■ INSTRUCTIONS FOR THE TASK
The data below holds a line containing "O 1.966 5.513 5.968" and a line containing "O 1.305 2.138 11.192"; please quote exactly those two lines and every line between them, and nothing else.

Collected data entries
──────────
Relaxed structures: amorphous SiO2/HfO2 with an oxide layer of 75% Ta and 25% Po

Each slab has the added oxide between SiO2 below and HfO2 above. Learned potentials melted, quenched and relaxed it. DFT then relaxed only its middle, for up to 12 steps.

A slab (Hf24O115Po2Si24Ta6), relaxed in r2SCAN:
171
Lattice="10.5 0 0 0 10.5 0 0 0 30" pbc="T T F"
O 4.412 6.795 5.432
O 7.144 5.593 5.533
O 6.762 8.245 5.572
O 9.366 8.758 5.58
O 7.743 0.365 5.766
O 1.712 7.989 5.762
Si 6.051 6.814 5.947
O 9.973 4.476 6.015
O 1.966 5.513 5.968
Si 2.872 6.86 6.153
Si 7.913 9.271 6.161
O 7.751 3.126 6.311
Si 8.308 4.665 6.337
O 5.55 1.588 6.442
Si 0.274 8.526 6.4
Si 7.18 1.645 6.641
Si 0.908 4.649 6.874
O 0.64 10.018 6.891
O 3.124 0.401 6.993
O 1.903 3.441 7.397
Si 4.538 0.977 7.56
O 5.881 6.712 7.559
O 10.245 7.582 7.6
O 8.402 5.485 7.734
O 3.268 7.054 7.731
O 7.734 9.245 7.81
Si 1.796 0.036 7.863
O 4.245 4.676 7.935
O 7.498 1.3 8.219
O 0.429 5.288 8.307
Si 4.544 6.226 8.317
Si 3.195 3.532 8.409
Si 9.655 6.299 8.385
O 5.365 10.351 8.41
O 4.045 2.17 8.518
O 1.057 1.199 8.757
Si 6.973 10.341 8.768
O 2.264 9.379 8.908
O 9.591 2.554 9.775
O 9.13 6.883 9.776
O 2.662 3.932 9.891
O 4.647 6.224 9.912
Si 0.295 1.504 10.117
O 7.228 10.044 10.312
Si 2.854 9.536 10.446
O 10.157 0.138 10.729
O 3.564 0.47 10.687
O 8.017 4.745 10.71
O 4.01 8.484 10.783
Po 8.01 2.82 10.962
O 1.305 2.138 11.192
Si 8.881 6.094 11.17
Si 4.009 6.927 11.23
Si 2.406 3.313 11.366
O 2.453 6.578 11.525
O 10.371 5.638 11.578
O 1.736 9.452 11.609
O 5.833 1.041 11.865
O 3.818 2.723 11.908
Si 6.856 10.258 11.893
Si 4.216 1.169 11.994
Si 0.279 9.933 12.084
O 7.956 6.84 12.198
Si 1.274 5.826 12.379
O 8.171 0.417 12.548
O 1.876 4.321 12.492
O 5.011 6.614 12.45
O 9.119 2.789 12.628
O 6.336 9.025 12.728
O 10.083 8.658 12.753
O 0.172 0.638 13.207
O 3.79 0.545 13.416
Si 9.213 1.33 13.419
Ta 6.481 7.218 13.563
O 0.895 6.543 13.753
O 7.131 5.451 14.349
Ta 10.03 7.824 14.533
O 8.116 7.929 14.594
O 8.632 1.43 14.89
O 5.479 7.587 15.078
Ta 4.013 0.419 15.317
O 9.904 9.541 15.433
O 4.842 2.278 15.512
O 3.002 9.392 15.58
O 9.075 3.675 15.777
O 9.717 6.216 15.789
Ta 8.025 5.285 15.947
O 0.997 7.897 15.887
O 4.768 5.077 16.002
O 5.633 10.306 15.977
Po 7.689 9.982 16.074
O 0.25 1.398 16.186
O 1.499 4.408 16.218
O 2.638 1.121 16.496
Si 9.308 2.208 16.482
Hf 1.192 9.958 16.454
Ta 1.238 6.164 16.777
Ta 5.079 3.505 16.855
O 7.204 6.679 17.046
Hf 4.91 6.926 16.963
O 7 4.005 17.112
O 8.053 1.301 17.152
O 2.953 6.708 17.234
Hf 1.532 2.707 17.281
O 3.489 3.281 17.852
O 10.029 2.788 17.953
O 7.609 9.476 18.043
O 0.846 9.563 18.275
O 0.448 6.006 18.395
O 5.305 8.355 18.356
O 5.376 5.591 18.606
O 5.676 2.441 18.704
Hf 7.264 7.547 19.023
Hf 7.385 0.892 19.208
O 1.712 2.298 19.212
Hf 6.999 4.12 19.252
O 8.233 5.671 19.407
O 9.175 0.396 19.779
Hf 3.705 2.392 19.802
O 9.008 8.011 19.819
O 3.673 0.392 19.891
O 8.195 2.672 19.851
Hf 10.316 2.236 20.131
Hf 0.033 9.374 20.137
Hf 10.091 6.044 20.245
Hf 4.604 9.181 20.236
Hf 4.345 5.804 20.416
O 3.475 7.576 20.359
O 3.243 4.21 20.479
O 6.263 0.121 20.568
O 0.261 4.162 20.641
O 6.147 7.551 20.691
O 0.877 0.59 20.818
O 5.938 4.306 20.818
O 0.807 7.561 20.752
O 4.822 2.334 22.388
O 10.076 2.333 22.364
O 4.821 5.833 22.387
O 10.075 5.832 22.364
O 4.821 9.333 22.388
O 10.075 9.332 22.364
O 2.104 2.326 22.573
O 7.349 2.335 22.572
──────────
■ RESULT BELOW
O 1.966 5.513 5.968
Si 2.872 6.86 6.153
Si 7.913 9.271 6.161
O 7.751 3.126 6.311
Si 8.308 4.665 6.337
O 5.55 1.588 6.442
Si 0.274 8.526 6.4
Si 7.18 1.645 6.641
Si 0.908 4.649 6.874
O 0.64 10.018 6.891
O 3.124 0.401 6.993
O 1.903 3.441 7.397
Si 4.538 0.977 7.56
O 5.881 6.712 7.559
O 10.245 7.582 7.6
O 8.402 5.485 7.734
O 3.268 7.054 7.731
O 7.734 9.245 7.81
Si 1.796 0.036 7.863
O 4.245 4.676 7.935
O 7.498 1.3 8.219
O 0.429 5.288 8.307
Si 4.544 6.226 8.317
Si 3.195 3.532 8.409
Si 9.655 6.299 8.385
O 5.365 10.351 8.41
O 4.045 2.17 8.518
O 1.057 1.199 8.757
Si 6.973 10.341 8.768
O 2.264 9.379 8.908
O 9.591 2.554 9.775
O 9.13 6.883 9.776
O 2.662 3.932 9.891
O 4.647 6.224 9.912
Si 0.295 1.504 10.117
O 7.228 10.044 10.312
Si 2.854 9.536 10.446
O 10.157 0.138 10.729
O 3.564 0.47 10.687
O 8.017 4.745 10.71
O 4.01 8.484 10.783
Po 8.01 2.82 10.962
O 1.305 2.138 11.192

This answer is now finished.